[What the exercise asks]
For this exercise, reproduce the entries below exactly, but only from the line containing "Predictions of a" through the line containing "ML-r2SCAN+rVV10, quasi-harmonic to", both included.

[Extracted records]
_ _ _

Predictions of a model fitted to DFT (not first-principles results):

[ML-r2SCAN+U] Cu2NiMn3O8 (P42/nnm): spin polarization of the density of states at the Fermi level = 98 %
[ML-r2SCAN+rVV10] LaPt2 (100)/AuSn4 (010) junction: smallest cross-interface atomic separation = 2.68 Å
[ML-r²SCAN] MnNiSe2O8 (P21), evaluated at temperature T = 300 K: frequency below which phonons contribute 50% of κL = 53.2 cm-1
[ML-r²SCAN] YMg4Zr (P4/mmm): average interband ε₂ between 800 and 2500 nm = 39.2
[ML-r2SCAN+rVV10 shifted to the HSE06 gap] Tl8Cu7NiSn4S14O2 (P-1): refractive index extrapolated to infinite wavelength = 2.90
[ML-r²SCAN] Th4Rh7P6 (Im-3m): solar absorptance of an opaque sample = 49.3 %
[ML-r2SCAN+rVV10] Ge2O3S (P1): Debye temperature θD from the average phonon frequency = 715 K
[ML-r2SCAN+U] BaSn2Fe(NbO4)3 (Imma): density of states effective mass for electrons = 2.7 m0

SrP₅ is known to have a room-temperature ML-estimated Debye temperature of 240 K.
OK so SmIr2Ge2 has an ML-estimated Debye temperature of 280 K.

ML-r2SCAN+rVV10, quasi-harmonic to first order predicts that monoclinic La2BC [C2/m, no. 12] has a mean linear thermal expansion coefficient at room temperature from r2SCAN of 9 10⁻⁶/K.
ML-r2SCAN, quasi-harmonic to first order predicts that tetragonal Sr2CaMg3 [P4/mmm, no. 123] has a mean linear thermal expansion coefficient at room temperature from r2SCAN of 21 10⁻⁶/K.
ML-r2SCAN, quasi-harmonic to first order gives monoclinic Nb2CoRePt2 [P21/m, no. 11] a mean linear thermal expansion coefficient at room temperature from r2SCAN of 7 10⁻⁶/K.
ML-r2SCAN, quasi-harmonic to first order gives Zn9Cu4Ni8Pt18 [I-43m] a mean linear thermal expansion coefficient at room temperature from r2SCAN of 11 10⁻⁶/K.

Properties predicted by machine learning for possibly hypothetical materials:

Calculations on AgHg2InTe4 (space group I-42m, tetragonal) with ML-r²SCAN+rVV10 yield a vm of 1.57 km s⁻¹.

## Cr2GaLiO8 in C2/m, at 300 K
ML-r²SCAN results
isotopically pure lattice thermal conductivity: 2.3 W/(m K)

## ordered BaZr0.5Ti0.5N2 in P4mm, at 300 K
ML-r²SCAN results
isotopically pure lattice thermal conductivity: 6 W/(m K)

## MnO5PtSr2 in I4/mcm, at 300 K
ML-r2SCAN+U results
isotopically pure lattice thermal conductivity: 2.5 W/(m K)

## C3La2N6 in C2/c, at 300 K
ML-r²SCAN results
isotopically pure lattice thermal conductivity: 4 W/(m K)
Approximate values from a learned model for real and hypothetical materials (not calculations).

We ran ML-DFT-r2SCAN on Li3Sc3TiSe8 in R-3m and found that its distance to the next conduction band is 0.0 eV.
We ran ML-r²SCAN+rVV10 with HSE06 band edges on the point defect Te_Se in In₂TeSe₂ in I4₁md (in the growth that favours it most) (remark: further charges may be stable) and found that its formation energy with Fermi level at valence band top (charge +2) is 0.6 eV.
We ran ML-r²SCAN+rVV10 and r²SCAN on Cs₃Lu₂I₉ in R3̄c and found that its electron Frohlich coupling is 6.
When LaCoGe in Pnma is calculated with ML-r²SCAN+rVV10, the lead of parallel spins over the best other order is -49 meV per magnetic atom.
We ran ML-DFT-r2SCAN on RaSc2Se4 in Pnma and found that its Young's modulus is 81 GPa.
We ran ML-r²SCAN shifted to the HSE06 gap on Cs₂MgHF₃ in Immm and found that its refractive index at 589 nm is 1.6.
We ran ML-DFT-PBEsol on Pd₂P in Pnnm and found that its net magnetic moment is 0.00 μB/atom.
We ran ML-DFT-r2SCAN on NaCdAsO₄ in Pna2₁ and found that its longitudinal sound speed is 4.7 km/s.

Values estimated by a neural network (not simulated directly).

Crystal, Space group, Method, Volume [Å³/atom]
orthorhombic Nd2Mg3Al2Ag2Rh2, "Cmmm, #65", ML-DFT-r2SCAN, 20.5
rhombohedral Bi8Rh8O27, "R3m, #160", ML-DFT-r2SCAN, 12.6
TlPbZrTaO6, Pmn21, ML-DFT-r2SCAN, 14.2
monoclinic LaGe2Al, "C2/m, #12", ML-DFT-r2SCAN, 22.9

_ _ _

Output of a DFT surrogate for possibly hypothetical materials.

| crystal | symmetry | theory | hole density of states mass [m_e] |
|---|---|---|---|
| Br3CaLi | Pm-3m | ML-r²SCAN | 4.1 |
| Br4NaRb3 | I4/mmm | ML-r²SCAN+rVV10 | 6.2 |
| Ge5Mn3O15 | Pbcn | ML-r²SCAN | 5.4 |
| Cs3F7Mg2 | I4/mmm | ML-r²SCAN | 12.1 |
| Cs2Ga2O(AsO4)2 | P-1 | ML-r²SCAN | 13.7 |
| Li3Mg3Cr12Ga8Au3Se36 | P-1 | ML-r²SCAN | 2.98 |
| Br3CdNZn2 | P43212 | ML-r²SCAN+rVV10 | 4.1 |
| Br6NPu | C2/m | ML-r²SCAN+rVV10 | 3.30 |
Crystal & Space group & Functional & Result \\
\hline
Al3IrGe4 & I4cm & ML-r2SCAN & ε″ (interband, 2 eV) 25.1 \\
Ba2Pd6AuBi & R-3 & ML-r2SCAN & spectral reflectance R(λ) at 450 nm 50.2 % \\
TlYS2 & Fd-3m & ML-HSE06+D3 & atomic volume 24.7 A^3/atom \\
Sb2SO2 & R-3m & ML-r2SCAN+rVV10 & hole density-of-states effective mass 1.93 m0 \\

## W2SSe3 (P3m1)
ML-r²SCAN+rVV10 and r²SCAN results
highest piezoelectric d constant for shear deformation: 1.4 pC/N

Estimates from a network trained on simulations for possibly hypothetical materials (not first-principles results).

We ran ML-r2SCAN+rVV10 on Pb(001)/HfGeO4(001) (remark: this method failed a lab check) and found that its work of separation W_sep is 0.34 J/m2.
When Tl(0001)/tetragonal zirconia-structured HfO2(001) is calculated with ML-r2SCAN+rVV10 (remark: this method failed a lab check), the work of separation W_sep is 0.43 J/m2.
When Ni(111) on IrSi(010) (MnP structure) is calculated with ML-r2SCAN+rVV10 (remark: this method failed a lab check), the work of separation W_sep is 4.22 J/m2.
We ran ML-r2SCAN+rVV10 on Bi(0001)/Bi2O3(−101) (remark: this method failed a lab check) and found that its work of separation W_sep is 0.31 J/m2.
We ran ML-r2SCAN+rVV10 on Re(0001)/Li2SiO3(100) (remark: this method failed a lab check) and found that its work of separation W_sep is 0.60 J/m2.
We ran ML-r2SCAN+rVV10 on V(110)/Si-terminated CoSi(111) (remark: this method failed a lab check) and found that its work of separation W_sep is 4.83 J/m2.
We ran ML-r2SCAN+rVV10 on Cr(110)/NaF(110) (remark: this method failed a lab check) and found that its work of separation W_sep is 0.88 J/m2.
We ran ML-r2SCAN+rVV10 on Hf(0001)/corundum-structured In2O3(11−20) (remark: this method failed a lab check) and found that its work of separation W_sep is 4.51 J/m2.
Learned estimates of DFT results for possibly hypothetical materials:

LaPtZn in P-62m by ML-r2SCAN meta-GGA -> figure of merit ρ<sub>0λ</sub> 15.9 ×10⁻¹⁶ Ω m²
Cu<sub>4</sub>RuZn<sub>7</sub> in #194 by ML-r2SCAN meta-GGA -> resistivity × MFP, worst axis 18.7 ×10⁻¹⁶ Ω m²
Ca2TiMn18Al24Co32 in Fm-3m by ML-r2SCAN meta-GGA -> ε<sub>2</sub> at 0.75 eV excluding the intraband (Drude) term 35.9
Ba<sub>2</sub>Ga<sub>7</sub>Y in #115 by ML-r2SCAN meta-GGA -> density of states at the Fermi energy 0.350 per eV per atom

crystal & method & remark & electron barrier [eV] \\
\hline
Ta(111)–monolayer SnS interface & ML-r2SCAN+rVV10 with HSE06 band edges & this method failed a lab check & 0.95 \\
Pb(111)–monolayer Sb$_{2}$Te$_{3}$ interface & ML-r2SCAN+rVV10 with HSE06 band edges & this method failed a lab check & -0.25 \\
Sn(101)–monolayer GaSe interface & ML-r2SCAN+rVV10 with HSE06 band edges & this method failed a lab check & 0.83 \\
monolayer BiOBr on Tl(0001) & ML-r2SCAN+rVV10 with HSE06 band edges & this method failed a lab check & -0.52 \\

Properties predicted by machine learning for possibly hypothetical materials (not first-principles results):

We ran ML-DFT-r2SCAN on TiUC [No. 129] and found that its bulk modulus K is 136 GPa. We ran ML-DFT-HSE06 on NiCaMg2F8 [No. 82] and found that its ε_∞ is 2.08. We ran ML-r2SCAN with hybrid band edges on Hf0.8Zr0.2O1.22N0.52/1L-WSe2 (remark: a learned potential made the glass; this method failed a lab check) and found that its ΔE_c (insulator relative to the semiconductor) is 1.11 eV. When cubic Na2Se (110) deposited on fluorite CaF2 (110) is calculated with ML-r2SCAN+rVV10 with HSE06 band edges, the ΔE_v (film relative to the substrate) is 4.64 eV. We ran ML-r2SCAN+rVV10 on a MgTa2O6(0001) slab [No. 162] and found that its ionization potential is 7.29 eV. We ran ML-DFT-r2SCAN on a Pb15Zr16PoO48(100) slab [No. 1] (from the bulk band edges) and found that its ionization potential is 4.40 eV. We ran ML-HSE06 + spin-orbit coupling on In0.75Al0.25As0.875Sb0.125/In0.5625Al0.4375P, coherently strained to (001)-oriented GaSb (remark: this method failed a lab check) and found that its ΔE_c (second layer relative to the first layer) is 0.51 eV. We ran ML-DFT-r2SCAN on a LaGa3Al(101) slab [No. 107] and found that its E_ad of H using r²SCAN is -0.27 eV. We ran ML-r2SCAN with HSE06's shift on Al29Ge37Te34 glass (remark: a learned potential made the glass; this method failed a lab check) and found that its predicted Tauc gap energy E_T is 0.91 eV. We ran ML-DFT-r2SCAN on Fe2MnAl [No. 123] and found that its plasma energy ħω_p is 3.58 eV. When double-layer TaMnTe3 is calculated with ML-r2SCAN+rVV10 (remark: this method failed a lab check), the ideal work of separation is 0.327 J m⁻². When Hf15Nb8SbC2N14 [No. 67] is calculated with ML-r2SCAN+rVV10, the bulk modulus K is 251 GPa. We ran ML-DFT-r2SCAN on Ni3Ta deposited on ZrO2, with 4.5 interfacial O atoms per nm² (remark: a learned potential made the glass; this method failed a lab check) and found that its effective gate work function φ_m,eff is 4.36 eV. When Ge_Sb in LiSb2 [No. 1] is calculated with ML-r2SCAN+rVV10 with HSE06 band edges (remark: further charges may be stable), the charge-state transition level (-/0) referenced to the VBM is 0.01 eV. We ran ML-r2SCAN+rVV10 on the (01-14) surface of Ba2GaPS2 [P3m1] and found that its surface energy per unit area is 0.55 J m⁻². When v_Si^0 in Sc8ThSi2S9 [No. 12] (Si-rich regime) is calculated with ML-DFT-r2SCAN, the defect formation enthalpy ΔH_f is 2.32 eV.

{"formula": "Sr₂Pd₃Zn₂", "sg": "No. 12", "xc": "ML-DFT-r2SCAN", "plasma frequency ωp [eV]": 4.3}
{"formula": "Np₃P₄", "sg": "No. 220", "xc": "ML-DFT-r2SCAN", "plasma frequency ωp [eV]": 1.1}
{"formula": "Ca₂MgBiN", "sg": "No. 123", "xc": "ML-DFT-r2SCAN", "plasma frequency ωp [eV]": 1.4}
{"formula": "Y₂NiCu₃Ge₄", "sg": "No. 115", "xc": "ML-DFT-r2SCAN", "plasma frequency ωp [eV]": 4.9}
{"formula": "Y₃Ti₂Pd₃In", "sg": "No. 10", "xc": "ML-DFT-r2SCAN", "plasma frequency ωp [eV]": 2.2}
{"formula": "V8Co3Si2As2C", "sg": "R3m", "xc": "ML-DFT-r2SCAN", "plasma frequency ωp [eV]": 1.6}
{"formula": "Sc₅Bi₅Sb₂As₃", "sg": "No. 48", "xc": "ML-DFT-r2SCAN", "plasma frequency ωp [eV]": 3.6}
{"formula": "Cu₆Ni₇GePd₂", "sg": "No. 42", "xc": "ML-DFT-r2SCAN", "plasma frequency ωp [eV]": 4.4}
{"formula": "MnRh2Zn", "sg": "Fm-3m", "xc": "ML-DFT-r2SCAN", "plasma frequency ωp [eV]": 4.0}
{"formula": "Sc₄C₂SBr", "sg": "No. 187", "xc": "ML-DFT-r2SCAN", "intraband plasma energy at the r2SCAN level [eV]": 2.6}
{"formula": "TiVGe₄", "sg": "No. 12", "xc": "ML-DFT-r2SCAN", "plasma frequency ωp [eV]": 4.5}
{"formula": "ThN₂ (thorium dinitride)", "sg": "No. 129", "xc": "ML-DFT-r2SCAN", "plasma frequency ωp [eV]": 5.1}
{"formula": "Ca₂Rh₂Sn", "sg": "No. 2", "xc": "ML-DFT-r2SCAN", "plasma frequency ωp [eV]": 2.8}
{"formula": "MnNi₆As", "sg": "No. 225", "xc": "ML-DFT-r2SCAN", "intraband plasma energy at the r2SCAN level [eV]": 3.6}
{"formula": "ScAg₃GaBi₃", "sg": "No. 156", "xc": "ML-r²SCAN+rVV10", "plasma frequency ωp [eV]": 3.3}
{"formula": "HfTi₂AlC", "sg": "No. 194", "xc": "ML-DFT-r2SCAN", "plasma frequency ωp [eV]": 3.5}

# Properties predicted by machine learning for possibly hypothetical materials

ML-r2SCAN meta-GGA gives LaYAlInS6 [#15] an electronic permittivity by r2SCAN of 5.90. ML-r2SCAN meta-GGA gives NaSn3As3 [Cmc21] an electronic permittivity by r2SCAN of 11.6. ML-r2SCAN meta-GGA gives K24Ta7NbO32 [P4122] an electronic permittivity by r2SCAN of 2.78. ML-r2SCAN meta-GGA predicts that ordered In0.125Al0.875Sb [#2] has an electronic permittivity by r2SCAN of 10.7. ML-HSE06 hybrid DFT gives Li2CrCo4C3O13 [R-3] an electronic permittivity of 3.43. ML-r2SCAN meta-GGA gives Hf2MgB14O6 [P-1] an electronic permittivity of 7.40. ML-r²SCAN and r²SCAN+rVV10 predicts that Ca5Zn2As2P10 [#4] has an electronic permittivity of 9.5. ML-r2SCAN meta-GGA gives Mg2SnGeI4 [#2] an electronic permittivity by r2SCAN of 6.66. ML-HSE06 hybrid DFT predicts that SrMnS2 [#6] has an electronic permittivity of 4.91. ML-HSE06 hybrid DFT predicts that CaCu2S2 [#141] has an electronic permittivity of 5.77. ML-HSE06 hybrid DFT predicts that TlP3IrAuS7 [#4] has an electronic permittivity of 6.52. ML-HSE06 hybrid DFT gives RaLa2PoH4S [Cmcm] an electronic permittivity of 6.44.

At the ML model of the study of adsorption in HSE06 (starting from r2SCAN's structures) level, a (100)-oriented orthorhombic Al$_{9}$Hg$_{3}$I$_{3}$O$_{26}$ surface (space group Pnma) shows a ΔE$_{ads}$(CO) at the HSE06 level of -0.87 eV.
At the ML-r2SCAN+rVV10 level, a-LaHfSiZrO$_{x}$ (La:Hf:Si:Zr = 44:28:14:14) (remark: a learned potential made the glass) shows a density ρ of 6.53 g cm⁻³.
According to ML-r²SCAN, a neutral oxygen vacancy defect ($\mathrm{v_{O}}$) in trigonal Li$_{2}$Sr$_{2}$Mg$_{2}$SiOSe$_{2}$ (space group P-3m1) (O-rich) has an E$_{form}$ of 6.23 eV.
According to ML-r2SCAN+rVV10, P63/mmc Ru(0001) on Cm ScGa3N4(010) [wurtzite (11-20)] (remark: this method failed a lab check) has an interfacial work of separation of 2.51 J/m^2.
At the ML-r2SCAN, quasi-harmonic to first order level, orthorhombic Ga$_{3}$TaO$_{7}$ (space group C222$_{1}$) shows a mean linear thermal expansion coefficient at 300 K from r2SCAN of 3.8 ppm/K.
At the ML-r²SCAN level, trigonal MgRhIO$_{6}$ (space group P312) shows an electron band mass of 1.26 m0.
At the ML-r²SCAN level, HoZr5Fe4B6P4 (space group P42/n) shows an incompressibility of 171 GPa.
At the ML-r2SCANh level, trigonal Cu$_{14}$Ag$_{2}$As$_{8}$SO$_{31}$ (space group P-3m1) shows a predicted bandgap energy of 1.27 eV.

_ _ _

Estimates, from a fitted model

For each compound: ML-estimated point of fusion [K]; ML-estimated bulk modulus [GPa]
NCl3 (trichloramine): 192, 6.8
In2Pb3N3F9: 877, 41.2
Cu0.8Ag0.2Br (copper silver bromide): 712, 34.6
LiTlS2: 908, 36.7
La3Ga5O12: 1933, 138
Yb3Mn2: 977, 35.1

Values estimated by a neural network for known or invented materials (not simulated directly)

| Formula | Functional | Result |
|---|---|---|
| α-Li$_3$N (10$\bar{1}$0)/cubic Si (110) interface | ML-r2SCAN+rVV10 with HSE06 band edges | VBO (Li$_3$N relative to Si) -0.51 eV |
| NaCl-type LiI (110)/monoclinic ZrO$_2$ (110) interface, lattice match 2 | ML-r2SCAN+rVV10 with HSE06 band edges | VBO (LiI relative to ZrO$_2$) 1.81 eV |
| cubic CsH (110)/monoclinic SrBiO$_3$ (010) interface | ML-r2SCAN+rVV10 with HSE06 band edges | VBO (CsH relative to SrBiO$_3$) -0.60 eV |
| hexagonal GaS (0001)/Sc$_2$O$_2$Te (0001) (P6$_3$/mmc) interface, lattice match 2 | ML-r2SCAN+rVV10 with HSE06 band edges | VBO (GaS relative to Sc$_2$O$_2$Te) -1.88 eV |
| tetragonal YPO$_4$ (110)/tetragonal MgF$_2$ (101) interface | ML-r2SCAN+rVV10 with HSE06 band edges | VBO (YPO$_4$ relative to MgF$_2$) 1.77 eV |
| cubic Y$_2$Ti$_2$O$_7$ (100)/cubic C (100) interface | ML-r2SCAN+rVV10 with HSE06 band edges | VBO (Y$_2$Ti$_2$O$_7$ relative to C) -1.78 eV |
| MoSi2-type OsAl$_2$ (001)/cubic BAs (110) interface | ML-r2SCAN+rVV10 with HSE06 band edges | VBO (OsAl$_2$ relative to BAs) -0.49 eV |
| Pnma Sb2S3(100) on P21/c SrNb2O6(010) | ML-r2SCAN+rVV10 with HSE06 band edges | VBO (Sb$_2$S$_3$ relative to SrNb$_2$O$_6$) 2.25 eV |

_ _ _

[Response area]
Predictions of a model fitted to DFT (not first-principles results):

[ML-r2SCAN+U] Cu2NiMn3O8 (P42/nnm): spin polarization of the density of states at the Fermi level = 98 %
[ML-r2SCAN+rVV10] LaPt2 (100)/AuSn4 (010) junction: smallest cross-interface atomic separation = 2.68 Å
[ML-r²SCAN] MnNiSe2O8 (P21), evaluated at temperature T = 300 K: frequency below which phonons contribute 50% of κL = 53.2 cm-1
[ML-r²SCAN] YMg4Zr (P4/mmm): average interband ε₂ between 800 and 2500 nm = 39.2
[ML-r2SCAN+rVV10 shifted to the HSE06 gap] Tl8Cu7NiSn4S14O2 (P-1): refractive index extrapolated to infinite wavelength = 2.90
[ML-r²SCAN] Th4Rh7P6 (Im-3m): solar absorptance of an opaque sample = 49.3 %
[ML-r2SCAN+rVV10] Ge2O3S (P1): Debye temperature θD from the average phonon frequency = 715 K
[ML-r2SCAN+U] BaSn2Fe(NbO4)3 (Imma): density of states effective mass for electrons = 2.7 m0

SrP₅ is known to have a room-temperature ML-estimated Debye temperature of 240 K.
OK so SmIr2Ge2 has an ML-estimated Debye temperature of 280 K.

ML-r2SCAN+rVV10, quasi-harmonic to first order predicts that monoclinic La2BC [C2/m, no. 12] has a mean linear thermal expansion coefficient at room temperature from r2SCAN of 9 10⁻⁶/K.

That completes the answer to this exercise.